- Exercise description: Return the data below exactly, but only from the line containing "S -7.469 -1.381 1.314" through the line containing "Sr -9.42 -3.096 -0.002", with both of those lines included.

==== Material provided ====

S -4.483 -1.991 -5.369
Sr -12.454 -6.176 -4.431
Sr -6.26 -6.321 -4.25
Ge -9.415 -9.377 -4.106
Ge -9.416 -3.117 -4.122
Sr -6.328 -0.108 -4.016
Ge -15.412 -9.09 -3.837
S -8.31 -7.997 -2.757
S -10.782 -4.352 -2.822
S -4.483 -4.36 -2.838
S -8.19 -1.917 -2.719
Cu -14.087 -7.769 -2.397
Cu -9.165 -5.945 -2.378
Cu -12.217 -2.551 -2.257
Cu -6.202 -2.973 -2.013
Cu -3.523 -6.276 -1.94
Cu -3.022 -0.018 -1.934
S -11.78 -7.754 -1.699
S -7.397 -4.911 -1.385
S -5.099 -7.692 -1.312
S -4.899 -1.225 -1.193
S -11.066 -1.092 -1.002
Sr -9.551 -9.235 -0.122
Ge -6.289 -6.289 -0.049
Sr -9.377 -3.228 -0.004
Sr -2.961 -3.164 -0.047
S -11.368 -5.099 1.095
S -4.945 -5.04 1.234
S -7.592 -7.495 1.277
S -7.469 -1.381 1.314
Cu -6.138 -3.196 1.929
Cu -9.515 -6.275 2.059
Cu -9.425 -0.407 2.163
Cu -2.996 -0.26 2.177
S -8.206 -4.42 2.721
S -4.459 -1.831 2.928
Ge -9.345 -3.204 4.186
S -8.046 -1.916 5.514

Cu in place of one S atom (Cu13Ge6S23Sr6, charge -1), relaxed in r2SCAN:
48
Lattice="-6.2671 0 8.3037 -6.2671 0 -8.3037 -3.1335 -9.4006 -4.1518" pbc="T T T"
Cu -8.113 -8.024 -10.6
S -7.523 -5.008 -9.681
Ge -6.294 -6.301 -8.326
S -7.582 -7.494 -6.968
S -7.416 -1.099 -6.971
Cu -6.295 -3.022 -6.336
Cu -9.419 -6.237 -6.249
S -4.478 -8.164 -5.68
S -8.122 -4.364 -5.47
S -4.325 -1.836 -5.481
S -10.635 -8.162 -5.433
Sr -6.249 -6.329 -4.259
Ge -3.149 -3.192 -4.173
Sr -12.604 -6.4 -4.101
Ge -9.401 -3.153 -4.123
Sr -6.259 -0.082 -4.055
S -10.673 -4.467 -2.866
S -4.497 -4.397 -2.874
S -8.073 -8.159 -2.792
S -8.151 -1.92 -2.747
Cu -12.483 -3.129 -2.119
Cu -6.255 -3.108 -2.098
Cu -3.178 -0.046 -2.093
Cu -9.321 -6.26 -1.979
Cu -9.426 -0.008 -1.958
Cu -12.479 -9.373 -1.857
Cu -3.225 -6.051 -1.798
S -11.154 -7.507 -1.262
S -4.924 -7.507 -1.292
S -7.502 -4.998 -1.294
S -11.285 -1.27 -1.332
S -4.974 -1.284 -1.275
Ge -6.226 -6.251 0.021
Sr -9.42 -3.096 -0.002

====
==== Material provided ====

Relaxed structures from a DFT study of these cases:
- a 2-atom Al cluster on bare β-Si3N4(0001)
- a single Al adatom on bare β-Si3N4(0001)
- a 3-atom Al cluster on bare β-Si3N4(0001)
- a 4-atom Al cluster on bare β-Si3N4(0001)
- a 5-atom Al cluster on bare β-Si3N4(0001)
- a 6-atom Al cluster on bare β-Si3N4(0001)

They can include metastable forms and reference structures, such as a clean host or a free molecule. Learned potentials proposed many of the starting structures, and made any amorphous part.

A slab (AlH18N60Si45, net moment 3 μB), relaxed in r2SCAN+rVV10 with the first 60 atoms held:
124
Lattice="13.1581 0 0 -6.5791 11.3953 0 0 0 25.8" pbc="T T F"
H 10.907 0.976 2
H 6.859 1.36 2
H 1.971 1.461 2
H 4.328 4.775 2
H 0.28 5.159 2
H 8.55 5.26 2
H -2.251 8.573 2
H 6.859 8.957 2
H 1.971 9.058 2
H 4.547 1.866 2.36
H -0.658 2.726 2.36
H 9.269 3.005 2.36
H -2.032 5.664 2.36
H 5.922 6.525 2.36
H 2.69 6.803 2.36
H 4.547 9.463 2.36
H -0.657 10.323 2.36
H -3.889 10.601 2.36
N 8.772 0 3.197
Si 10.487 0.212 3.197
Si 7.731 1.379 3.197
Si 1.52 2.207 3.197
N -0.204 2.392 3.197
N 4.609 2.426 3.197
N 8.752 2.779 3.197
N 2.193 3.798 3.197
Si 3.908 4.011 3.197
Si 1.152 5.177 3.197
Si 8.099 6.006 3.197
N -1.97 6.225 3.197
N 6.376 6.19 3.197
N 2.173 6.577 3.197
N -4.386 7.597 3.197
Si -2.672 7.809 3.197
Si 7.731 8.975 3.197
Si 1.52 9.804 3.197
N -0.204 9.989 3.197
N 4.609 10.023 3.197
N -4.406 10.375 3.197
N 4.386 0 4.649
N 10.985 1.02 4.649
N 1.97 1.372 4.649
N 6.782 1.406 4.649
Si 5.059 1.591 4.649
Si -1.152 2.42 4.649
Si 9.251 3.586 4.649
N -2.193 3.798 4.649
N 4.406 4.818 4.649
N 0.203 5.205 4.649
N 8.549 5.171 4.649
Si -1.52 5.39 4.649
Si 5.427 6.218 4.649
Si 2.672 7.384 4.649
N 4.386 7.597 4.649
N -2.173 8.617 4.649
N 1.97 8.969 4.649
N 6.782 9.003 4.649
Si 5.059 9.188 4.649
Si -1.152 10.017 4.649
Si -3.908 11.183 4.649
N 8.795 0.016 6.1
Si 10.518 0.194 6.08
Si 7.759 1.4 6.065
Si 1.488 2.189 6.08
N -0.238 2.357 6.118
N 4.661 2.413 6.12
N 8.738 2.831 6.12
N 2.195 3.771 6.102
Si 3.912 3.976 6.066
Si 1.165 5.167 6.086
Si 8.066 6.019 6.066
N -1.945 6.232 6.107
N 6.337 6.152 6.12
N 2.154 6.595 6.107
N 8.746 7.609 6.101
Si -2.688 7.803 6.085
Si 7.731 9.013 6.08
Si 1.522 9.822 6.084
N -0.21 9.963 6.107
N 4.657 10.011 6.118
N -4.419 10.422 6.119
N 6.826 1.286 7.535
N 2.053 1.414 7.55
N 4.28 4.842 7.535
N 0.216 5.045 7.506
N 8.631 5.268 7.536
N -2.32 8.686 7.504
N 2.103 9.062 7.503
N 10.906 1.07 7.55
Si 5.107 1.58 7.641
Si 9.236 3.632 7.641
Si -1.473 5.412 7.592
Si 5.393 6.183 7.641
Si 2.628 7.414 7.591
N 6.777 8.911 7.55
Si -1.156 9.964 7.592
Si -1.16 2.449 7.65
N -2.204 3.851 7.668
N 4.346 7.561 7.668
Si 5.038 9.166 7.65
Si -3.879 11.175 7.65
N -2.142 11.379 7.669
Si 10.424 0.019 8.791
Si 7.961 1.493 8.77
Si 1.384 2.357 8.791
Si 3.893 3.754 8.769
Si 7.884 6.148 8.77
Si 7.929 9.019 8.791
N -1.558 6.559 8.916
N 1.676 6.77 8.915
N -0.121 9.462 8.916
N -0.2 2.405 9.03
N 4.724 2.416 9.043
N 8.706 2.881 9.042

====

- Exercise result:
S -7.469 -1.381 1.314
Cu -6.138 -3.196 1.929
Cu -9.515 -6.275 2.059
Cu -9.425 -0.407 2.163
Cu -2.996 -0.26 2.177
S -8.206 -4.42 2.721
S -4.459 -1.831 2.928
Ge -9.345 -3.204 4.186
S -8.046 -1.916 5.514

Cu in place of one S atom (Cu13Ge6S23Sr6, charge -1), relaxed in r2SCAN:
48
Lattice="-6.2671 0 8.3037 -6.2671 0 -8.3037 -3.1335 -9.4006 -4.1518" pbc="T T T"
Cu -8.113 -8.024 -10.6
S -7.523 -5.008 -9.681
Ge -6.294 -6.301 -8.326
S -7.582 -7.494 -6.968
S -7.416 -1.099 -6.971
Cu -6.295 -3.022 -6.336
Cu -9.419 -6.237 -6.249
S -4.478 -8.164 -5.68
S -8.122 -4.364 -5.47
S -4.325 -1.836 -5.481
S -10.635 -8.162 -5.433
Sr -6.249 -6.329 -4.259
Ge -3.149 -3.192 -4.173
Sr -12.604 -6.4 -4.101
Ge -9.401 -3.153 -4.123
Sr -6.259 -0.082 -4.055
S -10.673 -4.467 -2.866
S -4.497 -4.397 -2.874
S -8.073 -8.159 -2.792
S -8.151 -1.92 -2.747
Cu -12.483 -3.129 -2.119
Cu -6.255 -3.108 -2.098
Cu -3.178 -0.046 -2.093
Cu -9.321 -6.26 -1.979
Cu -9.426 -0.008 -1.958
Cu -12.479 -9.373 -1.857
Cu -3.225 -6.051 -1.798
S -11.154 -7.507 -1.262
S -4.924 -7.507 -1.292
S -7.502 -4.998 -1.294
S -11.285 -1.27 -1.332
S -4.974 -1.284 -1.275
Ge -6.226 -6.251 0.021
Sr -9.42 -3.096 -0.002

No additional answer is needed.